# Task directions
From the listing, collect all lines containing the word "another".

== Input for this task ==

First-principles data

| formula | symmetry | system | theory | remark | result |
|---|---|---|---|---|---|
| Mg₂Au₄CuSn | R3̄m | - | PET-OMat-S (machine-learned potential) | - | softest optical mode frequency at q = 0 (negative if unstable) 40.16 cm-1 |
| W₃MoCu₂Al₁₀ | P4/mmm | neutral interstitial C (Cᵢ), 32 atoms per supercell, pure elements as reference | MACE-MPA-0 (machine-learned potential) | - | ΔEf 0.85 eV |
| Ba₂Cu₂TeSe₂ | P1̄ | - | r2SCAN meta-GGA | - | me* 0.54 m_e |
| AuCu₂Zn(110) surface | Pmmm | film thickness 4.4 Å | DFT (PBEsol) | - | γ_surf 1.19 J m-2 |
| Sc₅Sb₄Se(001) surface | Immm | film thickness 10.1 Å | HSE06 hybrid DFT | doubtful: it includes the strain energy of another functional's geometry | γ_surf 1.15 J m-2 |
| Rb₂ReBr₆ | Fm3̄m | neutral native Re interstitial (Reᵢ), supercell of 36 atoms | PBE0 | not the ground state | calculated largest Eg near the Fermi energy 1.700 eV; calculated HOMO-LUMO gap 1.543 eV; total spin magnetic moment of the cell 9 μB; highest spin moment of any atom 2.255 μB |
| Mg7PdC4 | Amm2 | middle pair | HSE06 hybrid DFT | doubtful: it includes the strain energy of another functional's geometry | pair interaction energy (negative = attractive) -0.568 eV |
| HgGeSe(100) surface | P2₁/m | film thickness 3.9 Å | HSE06 hybrid DFT | - | calculated bandgap energy 1.47 eV |
| Ti₃NbS₈ | P3̄m1 | - | r2SCAN+D3(BJ) | - | formation energy -1.49 eV per atom |
| Hf₂TiVO₈ | Imm2 | - | DFT-LDA | - | volume per atom 10.9 Å³ per atom |
| CaMnIrGe₂(100) surface | I4̄m2 | film thickness 4.0 Å | PBEsol+SOC | - | E_vac − EF 3.63 eV |
| Hf₂Ta₃Si₄ | P2₁/c | - | r2SCAN meta-GGA | - | shortest interatomic distance 2.408 Å |
| RuCoCu₂Al₄ | P4mm | Sn incorporated on the Al sublattice (Sn_Al) (next to 6 Al, 4 Co and 4 Cu), 1/16 substitution | r2SCAN meta-GGA | - | ΔE_sub 1.69 eV |
| LaAuSTe | Pbcm | Br incorporated on the S sublattice (Br_S), 1/8 substitution | MACE-MPA-0+D3(BJ) (machine-learned potential) | - | ΔE_sub 0.10 eV |
| VGa₃(100) surface | I4/mmm | film thickness 3.7 Å | DFT (PBEsol) | - | E_vac − EF 4.47 eV |
| Zr₆N₅(110) surface | C2/m | film thickness 9.3 Å | r2SCAN meta-GGA | - | E_vac − EF 3.35 eV |
| lithium permanganate (LiMnO₄) | Cmcm | neutral Mn vacancy defect (v_Mn), supercell of 48 atoms | DFT (PBEsol) | doubtful: the moment doesn't fit the electron count, so bands are partly filled on this k-mesh | total spin magnetic moment of the cell 3.109 μB; highest spin moment of any atom 0.604 μB |
| CoCuSn2 | P-3m1 | - | PET-OMat-S (machine-learned potential) | - | elastic stiffness constant C44 51.63 GPa; ν (Hill average) 0.336; longitudinal wave velocity of the polycrystalline aggregate 4.157 km/s; polycrystalline transverse sound velocity 2.065 km/s; Debye characteristic temperature from elastic data 262.8 K |
| Ba₄In₄AsP₃ | Pm | - | r2SCAN meta-GGA | - | formation energy -0.97 eV per atom |
| ZrMn₆AlSn₅ | P6̄m2 | - | r2SCAN meta-GGA | - | cell parameter a 5.537 Å; c 9.023 Å; ρ_calc 7.219 g/cm³; average nearest-neighbour interatomic distance 2.758 Å; average nearest-neighbor distance around Sn (CN = 6) 2.832 Å |
| Hf₃PTe₃ | P2₁/m | - | HSE06 hybrid DFT | - | near-Fermi-level density of states (DOS, window half-width ≈ 0.4 eV) 0.288 states/eV per atom |
| Zr₂TiGeO₈ | Cmmm | P incorporated on the O sublattice (P_O) (next to 1 Ge and 2 Zr), 1/32 substitution | HSE06 hybrid DFT | - | ΔE_sub 7.45 eV |
| ScMnSi | P4/nmm | (100) surface, 7.5 Å film | HSE06 hybrid DFT | doubtful: it includes the strain energy of another functional's geometry | γ_surf 1.73 J m-2 |
| ordered Mg₂Si₀.₅Ge₀.₅ | P4/mmm | - | DFT (PBEsol) | - | K0 55 GPa |
| iodine oxytrifluoride (IOF₃) | P2₁2₁2₁ | Sn incorporated on the I sublattice (Sn_I), 12.5% Sn-doped | rVV10 | - | total spin magnetic moment of the cell 1 μB; highest spin moment of any atom 0.202 μB |
| NiFe | I41/amd | - | rev-vdW-DF2 | doubtful: it includes the strain energy of another functional's geometry | formation energy 0.00 eV per atom |
| Ti5Se4 | I4/m | - | DFT (PBEsol) | - | volume per atom 17.5 Å³ per atom |
| VCr₈(100) surface | I4/mmm | film thickness 8.5 Å | r2SCAN meta-GGA | doubtful: a missing or small moment may come from starting with too little spin, or none | shortest interatomic distance 2.231 Å |
| Co2Pt7 | Fmmm | Fe substituting for Co, 1 in 6 | r2SCAN meta-GGA | - | cell parameter a 3.865 Å; b-axis length 11.65 Å; c 11.64 Å; avg. dopant–NN distance (12 neighbors) 2.699 Å; per-atom volume change ΔV/V0 0.266 % |
| K₄Au₂PSb | Amm2 | - | HSE06 hybrid DFT | - | calculated bandgap energy 1.52 eV |
| Re₃SnS₄Te₄ | R3m | Bi incorporated on the Te sublattice (Bi_Te) (next to 2 Re and 1 Sn), 1/16 substitution | OFR2 | - | near-Fermi-level density of states (DOS, window half-width ≈ 0.4 eV) 0.430 states/eV per atom |
| Na₂Li₂MgZnTe₄ | Cm | - | mBJ | - | me* 0.26 m_e |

We ran PET-MAD-S 1.6 (machine-learned potential) on the point defect Pb_In (10-fold site) in In₅Ni [I4/mcm] (1 in every 20 substituted) and found that its substitution energy is 0.62 eV.

When the point defect Pt_Y⁰ in AgPt₃Y₂Ge₄ [P4̄m2] (simulation box of 30 atoms) is calculated with r2SCAN, the density of states within about 0.4 eV of the Fermi level is 0.392 states/eV per atom.

When Fe substituting for V in V3Te [Pm-3n] (1 in 24) is calculated with r2SCAN, the lattice constant a is 4.882 Å, the mean distance from the doped site to its 14 nearest neighbours is 2.843 Å and the change in volume per atom is -0.056 %.

We ran PBEsol on the (010) surface of Sc3AsTe3 [P21/m] (7.9 Å film) and found that its electron affinity is 4.48 eV.

We ran PBEsol on the point defect Cd_Ga (2-fold site) in Ga₅Co [I4/mcm] (1 in every 20 substituted) and found that its substitution energy is 0.89 eV.

We ran vdW-DF-C09 on BiNiO₄ [I4₁md] and found that its density of states within about 0.4 eV of the Fermi level is 0.438 states/eV per atom, its spin polarisation near the Fermi level is -36.29 % and its largest spin moment on one atom is 0.647 μB.

When SnSi₃C [Cm] is calculated with r2SCAN-L, the density of states within about 0.4 eV of the Fermi level is 0.260 states/eV per atom.

When the point defect V_Mn⁰ in MnCu₂SiS₄ [I4̄2m] (simulation box of 32 atoms) is calculated with r2SCAN, the net spin moment of the cell is 13 μB and the largest spin moment on one atom is 4.330 μB.

As measured, InAgTe2 (I-42d) has a formation enthalpy of -123 kJ/mol. We ran PET-MAD-S 1.6+D3(BJ) (machine-learned potential) on chalcopyrite InAgTe₂ and found that its formation energy is -0.34 eV/atom.

We ran r2SCAN on Al₂CuCo₂IrMn₂ [P4̄m2] and found that its density of states within about 0.4 eV of the Fermi level is 0.330 states/eV per atom, its spin polarisation near the Fermi level is 30.30 % and its largest spin moment on one atom is 3.545 μB.

When LiSbS2 [R-3] is calculated with HISS, the calculated widest gap near the Fermi level is 2.198 eV and the calculated gap between filled and empty levels is 2.198 eV.

When a (110) film of LaPtAs (about 7 Å thick (on the ordered crystal's own axes)) is calculated with PBEsol, the work function is 3.61 eV.

When Cu₅ZrHf₂ [I4/mmm] is calculated with BLYP (remark: doubtful: it includes the strain energy of another functional's geometry), the energy of mixing from Zr3Cu5 and Hf3Cu5 in the P4/mmm structure is -1.310 meV/atom.

When the point defect Zn_Cu in Cu₂BaO₂ [I4₁/amd] (1 in every 12 substituted) is calculated with HSE06 (remark: doubtful: the moment doesn't fit the electron count, so bands are partly filled on this k-mesh), the calculated widest gap near the Fermi level is 2.249 eV, the calculated gap between filled and empty levels is 0.000 eV, the net spin moment of the cell is 0.737 μB and the largest spin moment on one atom is 0.118 μB.

We ran r2SCAN on Cu substituting for Zn in TiZnIn2 [P4/mmm] (1 in 8) and found that its lattice constant a is 4.239 Å, its lattice constant c is 4.106 Å, its mean distance from the doped site to its 12 nearest neighbours is 2.946 Å and its change in volume per atom is -0.542 %.

We ran HSE06+D3(BJ) on the point defect Mg_Ti in 1T-TiSe₂ [P3̄m1] (1 in every 9 substituted) and found that its density of states within about 0.4 eV of the Fermi level is 0.194 states/eV per atom.

We ran r2SCAN on the point defect V_Se⁰ (next to 3 Cu and 1 Si) in Cu₂SiSe₃ [Imm2] (simulation box of 30 atoms) and found that its density of states within about 0.4 eV of the Fermi level is 0.113 states/eV per atom.

When a (110) film of Mn4FePtNi4 (about 9 Å thick (on the ordered crystal's own axes)) is calculated with PBEsol, the work function is 4.04 eV.

We ran PET-OMat-S (machine-learned potential) on the point defect As_Al⁰ (next to 1 As and 3 P) in Al₆GaP₄As₃ [Imm2] (supercell size: 28 atoms, reference: pure elements) and found that its formation energy is 2.39 eV.

We ran PET-MAD-S 1.6 (machine-learned potential) on the (110) surface of Ca2AuBi [Fm-3m] (10.6 Å film) and found that its surface energy is 0.58 J/m2.

We ran PBEsol on the point defect V_Ir⁰ (11-fold site) in Ir₆ScSi₄ [P6̄m2] (simulation box of 33 atoms) and found that its density of states within about 0.4 eV of the Fermi level is 0.347 states/eV per atom.

When the point defect Pd_Pt⁰ in CuPdPtFe [I4̄m2] (supercell size: 32 atoms, reference: pure elements) is calculated with PBEsol, the formation energy is 0.25 eV.

We ran PBEsol on Cs3RbPd2Se4 [Cm] and found that its volume is 30.6 Å³/atom.

When the (001) surface of Cu₂V₃ [I4/mmm] (20.6 Å thick film) is calculated with GAM, the calculated band gap is 0.00 eV.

===

# Task result
| Sc₅Sb₄Se(001) surface | Immm | film thickness 10.1 Å | HSE06 hybrid DFT | doubtful: it includes the strain energy of another functional's geometry | γ_surf 1.15 J m-2 |
| Mg7PdC4 | Amm2 | middle pair | HSE06 hybrid DFT | doubtful: it includes the strain energy of another functional's geometry | pair interaction energy (negative = attractive) -0.568 eV |
| ScMnSi | P4/nmm | (100) surface, 7.5 Å film | HSE06 hybrid DFT | doubtful: it includes the strain energy of another functional's geometry | γ_surf 1.73 J m-2 |
| NiFe | I41/amd | - | rev-vdW-DF2 | doubtful: it includes the strain energy of another functional's geometry | formation energy 0.00 eV per atom |
When Cu₅ZrHf₂ [I4/mmm] is calculated with BLYP (remark: doubtful: it includes the strain energy of another functional's geometry), the energy of mixing from Zr3Cu5 and Hf3Cu5 in the P4/mmm structure is -1.310 meV/atom.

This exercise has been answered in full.